Filter the records, keeping every line that has the string "modulus".

┄┄┄┄┄┄

* a-ZrO$_{2}$ with a Bi$_{3}$Tc metal gate: ML-r2SCAN (remark: a learned potential made the glass; this method failed a lab check) effective work function (EWF) 4.3 eV
* amorphous Ti24Te26Se50: ML-r2SCAN+rVV10 (remark: a learned potential made the glass) modulus of elasticity in tension 28 GPa
* Al$_{3}$B$_{2}$ (P4/mbm): ML-r2SCAN compression modulus 142 GPa
* In$_{0.5625}$Al$_{0.3125}$Ga$_{0.125}$P/Al$_{0.9375}$Ga$_{0.0625}$P interface on a (110) InP substrate: ML-HSE06 + SOC (remark: this method failed a lab check) VBO (first layer relative to the second layer) 0.1 eV
* Nd2Ti2O7 (P21), temperature: 300: ML-r2SCAN mean κ$_{lat}$ at 300 K with no phonon–isotope scattering (r2SCAN phonon BTE) 2.5 W/m-K
* Sc$_{2}$O$_{2}$S(0001) grown on TeO$_{3}$(11$\bar{2}$0), coincidence cell 2: ML-r2SCAN+rVV10 with HSE06 band edges VBO (film relative to the substrate) 2.6 eV
* interface between Be(0001) and ZnAl$_{2}$O$_{4}$(001) (spinel type): ML-r2SCAN+rVV10 with HSE06 band edges n-SBH 2.6 eV
* LaPt$_{3}$ (Pm$\bar{3}$m), (110) surface plane: ML-r2SCAN electron work function 3.9 eV
* a-Si$_{0.6}$Zr$_{0.4}$O$_{2}$/Ge interface: ML-r2SCAN with hybrid band edges, after melting in r2SCAN (remark: this method failed a lab check) conduction band discontinuity (insulator minus the semiconductor) 3.4 eV
* NiAl(110) on OsAl$_{2}$(101): ML-r2SCAN+rVV10 (remark: this method failed a lab check) work of separation per unit area 3.2 J/m^2
* glassy 57.5K$_{2}$O–42.5SnO$_{2}$ (mol%): ML-r2SCAN (remark: a learned potential made the glass) static relative permittivity ε$_{r}$ 10
* Zr$_{6}$CuAs$_{2}$ (P$\bar{6}$2m), (11$\bar{2}$1) surface plane: ML-RPBE H adsorption energy (RPBE) -1.2 eV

┄┄┄┄┄┄

SOLUTION FOR THIS PROBLEM —
* amorphous Ti24Te26Se50: ML-r2SCAN+rVV10 (remark: a learned potential made the glass) modulus of elasticity in tension 28 GPa
* Al$_{3}$B$_{2}$ (P4/mbm): ML-r2SCAN compression modulus 142 GPa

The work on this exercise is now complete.